## Task goal
Lines from the top of the entries through the line that has "Ti2NbZn; Fm-3m; (110)" must be duplicated exactly, and no others.
BEGIN Input data
Estimates from a network trained on simulations for real and hypothetical materials (not simulated directly).

Compound; Symmetry; System; Functional; Remark; Result
Ti2NbZn; Fm-3m; (110) surface; an ML model of the study of adsorption in HSE06+D4 (starting from r2SCAN+rVV10's structures); -; H adsorption energy (HSE06+D4) -1.28 eV
Pd2AgPb; Fm-3m; (110) surface plane; ML-r2SCAN+rVV10; -; work function φ 4.53 eV
RbSnZnAs2; Cccm; -; ML-r2SCAN meta-GGA; -; elastic shear modulus 13.3 GPa
InGaAs2–amorphous Si0.2Ti0.8O2 interface; -; -; ML-r2SCAN with hybrid band edges; "a learned potential made the glass; this method failed a lab check"; CBO (insulator relative to the semiconductor) 1.74 eV
Ag3Sn(001) on scandium(III) sulfide (001); -; -; ML-r2SCAN+rVV10; this method failed a lab check; work of separation W_sep 0.70 J/m^2
ScPTe; R-3m; -; ML-r2SCAN meta-GGA; -; heat of formation -1.06 eV per atom
AlZn2InAg6S8; P1; -; ML-r2SCAN+rVV10; -; CBM effective mass 0.197 m_0
InGaAs2–amorphous Tm0.8Y0.2O1.5 interface; -; -; ML-r2SCAN with hybrid band edges; "a learned potential made the glass; this method failed a lab check; 4f levels left out"; CBO (insulator relative to the semiconductor) 2.60 eV
Zr5Ag10Cl18F12; F222; -; ML-r2SCAN+rVV10; -; elastic shear modulus 8.8 GPa
PtAl4Ge; P4/mmm; (102) surface plane; ML-r2SCAN meta-GGA; -; surface energy γ 1.08 J/m^2
F-43m AgI(110) on Fm-3m Rb2Se(110); -; -; ML-r2SCAN+rVV10 with HSE06 band edges; -; Ev(film) - Ev(substrate) -0.20 eV
Sn2MnI6; C2/m; -; ML-HSE06 hybrid DFT; -; predicted band gap 2.75 eV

# A fitted model's guesses for materials that may not exist (not simulated directly)

ML-r2SCAN+rVV10 with HSE06 band edges gives Be(0001) on Li2SiO3(100) (lithium metasilicate structure) an n-type Schottky barrier of 4.7 eV.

Neural-network predictions for known or invented materials (not calculations)

Cu3(TeO3)Br3 (space group P-1, no. 2); ML-r²SCAN; log-log slope of magnetic moment versus volume 0.13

Estimates, from a fitted model

# ML-estimated heat of formation [eV/atom]; ML-estimated Young's modulus [gigapascals]; ML-estimated coefficient of linear thermal expansion [10⁻⁶ K⁻¹]; ML-estimated Debye temperature [K]
In₂Ni: -0.20, 100, 16.2, 268
Ti₂H₆O: -0.68, 110, 16.2, 598
Ba₅Bi₃: -1.1, 38, 18.8, 140
Sn₇IrSe₁₆: -0.40, 43, 12.6, 182
PrMn₅: -0.08, 110, 18.1, 302
GaGe: -0.01, 90, 13.3, 291
cubic K₂NaPrCl₆ (space group Fm3̄m): -2.4, 25, 32.0, 208
orthorhombic HoOI (space group Pmmn): -3.0, 56, 16.9, 196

## NbBeW4Mo2 (I4mm)
ML-r2SCAN meta-GGA results
L* (CIELAB colour): 80.2

## YF₃ (yttrium(III) fluoride) (P3̄c1), (0001) face, from the bulk band edges
ML-HSE06 hybrid DFT results
E_vac − E_CBM: 0.82 eV

## N2F (C2/m)
ML-r²SCAN+SOC results
valence-band spin-splitting coefficient α: 0.0000 eV Å

## PdZrTeO₆ (P3̄1c)
ML-r2SCAN meta-GGA results
ΘD: 424 K

## Mg₂TaN₃ (P2₁2₁2)
ML-r2SCAN meta-GGA results
κph,min: 1.30 W/m·K

## BaAu2F8 (I422)
ML-r2SCAN meta-GGA results
vibrational Helmholtz energy A_vib at 200 K: 22.2 meV per atom

## P17H16BrClN2Pt (P-1)
ML-r²SCAN+rVV10 results
estimated band gap including spin-orbit coupling: 1.34 eV

## Sc₆MgSn (P4/mmm)
ML-r2SCAN meta-GGA results
imaginary part of the interband dielectric function at 2 eV: 13.1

# Predictions of a model fitted to DFT for real and hypothetical materials (not calculations)

1. V2WS6 (No. 38): ML-r²SCAN+D4 estimated band gap 0.12 eV
2. NaIrCl4 (C2/m): ML-r²SCAN+rVV10 estimated band gap 1.86 eV
3. ZrMn16Cr7Os40 (No. 67): ML-DFT (r2SCAN) estimated band gap 0.00 eV
4. Y2FePtAl4 (Amm2): ML-DFT (r2SCAN) estimated band gap 0.00 eV
5. CsGa3Th3Te3 (P-31m): ML-r²SCAN+rVV10 estimated band gap 0.00 eV
6. AgGa2SbSe2 (No. 9): ML-r²SCAN+rVV10 estimated band gap 0.42 eV
7. Bi2Zn2S5 (C2/c): ML-r²SCAN+rVV10 estimated band gap 1.70 eV
8. Bi2Cd2Sc4Te4Se2S5 (No. 164): ML-r²SCAN+rVV10 estimated band gap 0.94 eV
9. Cs2GdYO4 (No. 164): ML-r²SCANh estimated band gap 4.07 eV
10. antiperovskite trisodium oxybromide: ML-r²SCAN+rVV10 estimated band gap 2.54 eV
11. BaSrMnS3 (Cmcm): ML-DFT (r2SCAN) estimated band gap 1.97 eV
12. Zr2TaCo2 (No. 139): ML-DFT (PBEsol) estimated band gap 0.00 eV
13. La3P2Se (No. 71): ML-r²SCAN+rVV10 estimated band gap 0.00 eV
14. Tl2UO6 (No. 60): ML-r²SCAN+rVV10 estimated band gap 1.55 eV
15. Zr2NiSi3 (No. 69): ML-DFT (r2SCAN) estimated band gap 0.00 eV
16. CaBe3Te4 (No. 166): ML-r²SCAN+rVV10 estimated band gap 1.12 eV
# Machine-learning estimates for real and hypothetical materials

Crystal  Space group  Case  Method  Remark  Result
LiPdPtSb  P4/nmm  -  ML-r²SCAN  -  bare plasma frequency ω_pl 6.1 eV
Ti2Ga3/BeTe(001) contact  -  -  ML-r²SCAN  -  interfacial energy per unit area (γ_int) 0.9 J/m²
Ce12MgNiN16  I4/mmm  V_N⁰, nitrogen chemical potential at its upper limit  ML-r²SCAN  -  formation enthalpy 0.4 eV
CdMnGa4S8  P-4  -  ML-HSE06  -  predicted E_gap 3.4 eV
ZnSiN2  Pna21  N on Zn's site  ML-DD-RSH-CAM  further charges may be stable  charge-state transition level (+/0) referenced to the VBM 2.3 eV
Ca3(BO3)2  R-3c  Sn on B's site  ML-r2SCAN with HSE06 band edges  further charges may be stable  charge-state transition level (0/-) referenced to the VBM 3.4 eV
Ge23Sb2TeRuO50  P-3m1  -  ML-r²SCAN  -  predicted E_gap 0.7 eV
LiGa2NiSn2Ge2  P-3m1  (0001)-oriented surface  ML-r²SCAN  -  WF 3.4 eV
Ca2La2O5  C2/m  (001)-oriented surface  ML-r²SCAN  -  surface energy σ 0.8 J/m²
TiSb3  Immm  -  ML-r2SCAN, from the Fermi surface  -  mean plasma frequency 3.3 eV
SrThO3  Pnma  -  ML-HSE06  -  predicted E_gap 5.7 eV
Cs2GaH3P4O14  P21/c  -  ML-r²SCAN  -  valence-band hole effective mass 17 m₀
IrGe/InGaP2(110) contact  -  -  ML-r²SCAN  -  interfacial energy per unit area (γ_int) 0.7 J/m²
P63mc BeO(11-20) on R3m ZrCl2(0001)  -  -  ML-r2SCAN+rVV10  this method failed a lab check  work of separation 0.2 J/m²
Ba3Fe4O9  P-1  (10-2)-oriented surface, from the bulk band edges  ML-r²SCAN  -  ionization potential (IP) 4.5 eV
Ti11TlReSb15Au3  I-4m2  -  ML-r2SCAN+rVV10  -  compression modulus 101 GPa
In0.1875Al0.1875Ga0.625As0.5Sb0.5/In0.3125Al0.6875As, strained to InP (001)  -  -  ML-HSE06+SOC  this method failed a lab check  band offset CBM(In0.3125Al0.6875As) − CBM(In0.1875Al0.1875Ga0.625As0.5Sb0.5) 0.2 eV
crystalline Os3YAg4/ZrO2 interface  -  -  ML-r²SCAN  a learned potential made the glass  ideal work of separation with unrelaxed surfaces 2.0 J/m²
largely disordered CrMg/HfO2 interface, with 4.5 O/nm² at the interface  -  -  ML-r²SCAN  a learned potential made the glass  ideal work of separation with unrelaxed surfaces 3.3 J/m²
Y5Ni4Ir  P4/mmm  -  ML-r²SCAN  -  bare plasma frequency ω_pl 5.0 eV
As2S3  P21/c  F_S  ML-r2SCAN+rVV10 with HSE06 band edges  further charges may be stable  charge-state transition level (+/0) referenced to the VBM 1.3 eV
1L BiOI on a PdBi2 electrode  -  -  ML-r2SCAN+rVV10  -  work of separation without relaxation 0.3 J/m²
cubic Ni3Si(100)/cubic BAs(110) interface  -  -  ML-r2SCAN+rVV10  this method failed a lab check  work of separation 3.3 J/m²
amorphous SiO2/HfO2 with an oxide layer of 75% Eu and 25% Ga  -  -  ML-r²SCAN  a learned potential made the glass; this method failed a lab check; the HfO2 is largely crystalline  threshold voltage shift ΔV_th -0.33 V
END Input data
## Worked solution
Estimates from a network trained on simulations for real and hypothetical materials (not simulated directly).

Compound; Symmetry; System; Functional; Remark; Result
Ti2NbZn; Fm-3m; (110) surface; an ML model of the study of adsorption in HSE06+D4 (starting from r2SCAN+rVV10's structures); -; H adsorption energy (HSE06+D4) -1.28 eV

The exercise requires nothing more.